From the entries below, gather each line containing the word "energy".

Segment Start: INFORMATION GIVEN

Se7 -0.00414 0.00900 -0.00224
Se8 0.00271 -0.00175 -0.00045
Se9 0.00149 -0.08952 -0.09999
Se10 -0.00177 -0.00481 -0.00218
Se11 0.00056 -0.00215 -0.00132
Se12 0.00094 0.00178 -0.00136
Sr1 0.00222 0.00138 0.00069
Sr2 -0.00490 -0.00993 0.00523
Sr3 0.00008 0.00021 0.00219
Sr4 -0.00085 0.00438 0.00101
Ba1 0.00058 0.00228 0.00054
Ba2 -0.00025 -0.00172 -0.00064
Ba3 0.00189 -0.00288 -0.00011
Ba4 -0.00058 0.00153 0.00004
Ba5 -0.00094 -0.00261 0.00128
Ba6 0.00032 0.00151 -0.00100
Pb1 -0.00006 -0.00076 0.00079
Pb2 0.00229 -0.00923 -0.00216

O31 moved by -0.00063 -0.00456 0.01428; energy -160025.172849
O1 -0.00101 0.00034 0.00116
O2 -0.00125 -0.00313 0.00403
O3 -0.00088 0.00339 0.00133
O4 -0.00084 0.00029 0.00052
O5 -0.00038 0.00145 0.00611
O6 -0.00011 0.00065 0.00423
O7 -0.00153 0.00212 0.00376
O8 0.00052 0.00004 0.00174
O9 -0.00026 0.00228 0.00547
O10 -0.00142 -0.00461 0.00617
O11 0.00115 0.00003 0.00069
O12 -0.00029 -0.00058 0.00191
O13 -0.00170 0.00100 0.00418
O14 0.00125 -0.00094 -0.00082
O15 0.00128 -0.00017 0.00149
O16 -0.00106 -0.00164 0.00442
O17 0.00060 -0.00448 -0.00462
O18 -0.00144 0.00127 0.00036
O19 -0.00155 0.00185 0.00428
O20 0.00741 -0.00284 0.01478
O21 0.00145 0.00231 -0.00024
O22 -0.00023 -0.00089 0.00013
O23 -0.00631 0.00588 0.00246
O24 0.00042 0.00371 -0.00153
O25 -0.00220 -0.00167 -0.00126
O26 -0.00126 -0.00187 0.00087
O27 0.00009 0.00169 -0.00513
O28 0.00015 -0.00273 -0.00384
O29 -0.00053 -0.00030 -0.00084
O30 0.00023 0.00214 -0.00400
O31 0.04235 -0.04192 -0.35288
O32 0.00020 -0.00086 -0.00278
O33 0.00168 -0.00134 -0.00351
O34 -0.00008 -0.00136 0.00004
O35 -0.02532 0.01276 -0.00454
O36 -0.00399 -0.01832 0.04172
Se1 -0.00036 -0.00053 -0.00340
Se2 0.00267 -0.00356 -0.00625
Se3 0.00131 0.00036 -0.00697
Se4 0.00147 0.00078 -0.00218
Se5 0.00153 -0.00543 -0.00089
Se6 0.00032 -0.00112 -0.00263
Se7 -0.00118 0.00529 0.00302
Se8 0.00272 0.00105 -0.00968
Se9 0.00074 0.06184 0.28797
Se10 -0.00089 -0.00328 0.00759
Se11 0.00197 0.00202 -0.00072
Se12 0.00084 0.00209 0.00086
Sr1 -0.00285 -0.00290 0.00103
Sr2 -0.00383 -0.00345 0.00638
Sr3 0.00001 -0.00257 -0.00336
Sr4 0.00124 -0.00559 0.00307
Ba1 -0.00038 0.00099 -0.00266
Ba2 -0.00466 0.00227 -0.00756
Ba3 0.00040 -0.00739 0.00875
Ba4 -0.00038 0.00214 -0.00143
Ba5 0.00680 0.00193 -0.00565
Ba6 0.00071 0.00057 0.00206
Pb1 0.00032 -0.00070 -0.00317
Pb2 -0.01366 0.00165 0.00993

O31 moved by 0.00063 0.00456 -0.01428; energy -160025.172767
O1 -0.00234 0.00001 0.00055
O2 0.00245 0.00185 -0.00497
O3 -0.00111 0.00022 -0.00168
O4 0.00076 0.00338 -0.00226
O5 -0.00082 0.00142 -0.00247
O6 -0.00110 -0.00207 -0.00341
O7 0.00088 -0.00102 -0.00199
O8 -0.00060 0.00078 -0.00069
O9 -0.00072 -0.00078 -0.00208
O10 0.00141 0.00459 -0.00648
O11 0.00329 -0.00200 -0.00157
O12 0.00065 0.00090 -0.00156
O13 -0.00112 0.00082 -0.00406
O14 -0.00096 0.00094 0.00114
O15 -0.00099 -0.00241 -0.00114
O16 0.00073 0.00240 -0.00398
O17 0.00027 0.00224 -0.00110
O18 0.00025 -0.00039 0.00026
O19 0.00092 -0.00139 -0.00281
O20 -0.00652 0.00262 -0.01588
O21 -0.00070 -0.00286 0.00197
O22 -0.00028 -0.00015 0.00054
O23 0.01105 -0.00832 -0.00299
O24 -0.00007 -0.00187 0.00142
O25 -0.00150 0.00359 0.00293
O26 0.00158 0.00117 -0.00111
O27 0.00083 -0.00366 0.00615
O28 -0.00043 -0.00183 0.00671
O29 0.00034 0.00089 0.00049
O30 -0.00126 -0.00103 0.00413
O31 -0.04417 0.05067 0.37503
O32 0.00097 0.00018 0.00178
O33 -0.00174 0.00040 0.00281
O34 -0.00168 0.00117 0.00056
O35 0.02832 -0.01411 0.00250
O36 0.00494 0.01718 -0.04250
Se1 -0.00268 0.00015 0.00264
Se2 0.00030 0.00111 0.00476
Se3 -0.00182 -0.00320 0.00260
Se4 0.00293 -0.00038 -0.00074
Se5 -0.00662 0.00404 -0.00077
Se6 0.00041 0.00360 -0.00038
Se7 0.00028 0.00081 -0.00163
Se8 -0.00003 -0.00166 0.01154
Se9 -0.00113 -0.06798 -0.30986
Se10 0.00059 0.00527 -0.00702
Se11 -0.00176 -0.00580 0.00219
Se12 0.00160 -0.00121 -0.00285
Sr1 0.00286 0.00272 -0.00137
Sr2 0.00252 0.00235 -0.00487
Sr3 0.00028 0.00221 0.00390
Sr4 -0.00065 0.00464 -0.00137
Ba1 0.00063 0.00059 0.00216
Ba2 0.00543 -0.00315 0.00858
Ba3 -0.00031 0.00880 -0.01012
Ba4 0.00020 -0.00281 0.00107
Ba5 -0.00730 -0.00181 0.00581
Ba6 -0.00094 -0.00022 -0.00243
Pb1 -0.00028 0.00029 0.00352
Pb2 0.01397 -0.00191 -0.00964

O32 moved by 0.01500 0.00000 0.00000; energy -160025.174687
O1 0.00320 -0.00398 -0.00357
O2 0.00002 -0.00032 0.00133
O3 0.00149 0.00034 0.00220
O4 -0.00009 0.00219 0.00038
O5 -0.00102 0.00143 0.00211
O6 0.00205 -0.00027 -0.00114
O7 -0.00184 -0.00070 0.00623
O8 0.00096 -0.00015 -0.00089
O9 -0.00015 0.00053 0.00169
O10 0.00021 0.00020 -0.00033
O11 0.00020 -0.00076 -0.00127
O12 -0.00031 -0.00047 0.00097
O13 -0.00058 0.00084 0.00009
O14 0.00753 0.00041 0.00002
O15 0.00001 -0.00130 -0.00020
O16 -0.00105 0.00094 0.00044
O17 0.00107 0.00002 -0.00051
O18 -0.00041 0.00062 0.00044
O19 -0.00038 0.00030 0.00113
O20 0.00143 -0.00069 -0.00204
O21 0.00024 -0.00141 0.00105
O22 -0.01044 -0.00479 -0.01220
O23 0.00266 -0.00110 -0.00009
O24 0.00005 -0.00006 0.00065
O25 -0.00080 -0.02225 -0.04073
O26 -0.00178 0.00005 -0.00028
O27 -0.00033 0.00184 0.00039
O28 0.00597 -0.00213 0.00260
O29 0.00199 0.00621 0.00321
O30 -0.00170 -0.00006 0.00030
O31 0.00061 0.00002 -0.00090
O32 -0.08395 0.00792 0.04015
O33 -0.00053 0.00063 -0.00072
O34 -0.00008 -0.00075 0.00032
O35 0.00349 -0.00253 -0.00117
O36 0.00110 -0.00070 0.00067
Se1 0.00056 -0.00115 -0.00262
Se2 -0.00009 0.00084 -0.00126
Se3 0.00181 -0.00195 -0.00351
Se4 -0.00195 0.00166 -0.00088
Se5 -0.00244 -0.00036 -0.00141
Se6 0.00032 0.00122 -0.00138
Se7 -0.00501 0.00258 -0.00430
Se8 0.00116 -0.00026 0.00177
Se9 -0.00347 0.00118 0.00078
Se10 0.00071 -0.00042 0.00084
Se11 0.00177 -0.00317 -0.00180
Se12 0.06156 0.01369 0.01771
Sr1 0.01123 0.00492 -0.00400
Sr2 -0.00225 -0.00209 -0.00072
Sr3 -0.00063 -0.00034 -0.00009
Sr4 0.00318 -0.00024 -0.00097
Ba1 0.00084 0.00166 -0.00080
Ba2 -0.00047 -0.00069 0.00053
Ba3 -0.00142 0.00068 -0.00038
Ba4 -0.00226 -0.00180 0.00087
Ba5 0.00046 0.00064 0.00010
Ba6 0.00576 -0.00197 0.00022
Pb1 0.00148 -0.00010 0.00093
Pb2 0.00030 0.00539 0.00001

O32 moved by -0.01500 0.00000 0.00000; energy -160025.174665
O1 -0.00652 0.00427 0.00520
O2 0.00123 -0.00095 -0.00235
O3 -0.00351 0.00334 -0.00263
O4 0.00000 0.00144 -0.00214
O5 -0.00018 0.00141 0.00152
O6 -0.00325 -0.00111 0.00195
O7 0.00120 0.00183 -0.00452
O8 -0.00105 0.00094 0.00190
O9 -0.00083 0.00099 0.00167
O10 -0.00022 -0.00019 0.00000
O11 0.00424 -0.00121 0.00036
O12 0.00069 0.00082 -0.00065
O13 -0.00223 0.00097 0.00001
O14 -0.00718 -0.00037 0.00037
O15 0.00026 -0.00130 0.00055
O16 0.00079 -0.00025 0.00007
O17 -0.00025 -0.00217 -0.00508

Segment End: INFORMATION GIVEN

WRITTEN RESPONSE:
O31 moved by -0.00063 -0.00456 0.01428; energy -160025.172849
O31 moved by 0.00063 0.00456 -0.01428; energy -160025.172767
O32 moved by 0.01500 0.00000 0.00000; energy -160025.174687
O32 moved by -0.01500 0.00000 0.00000; energy -160025.174665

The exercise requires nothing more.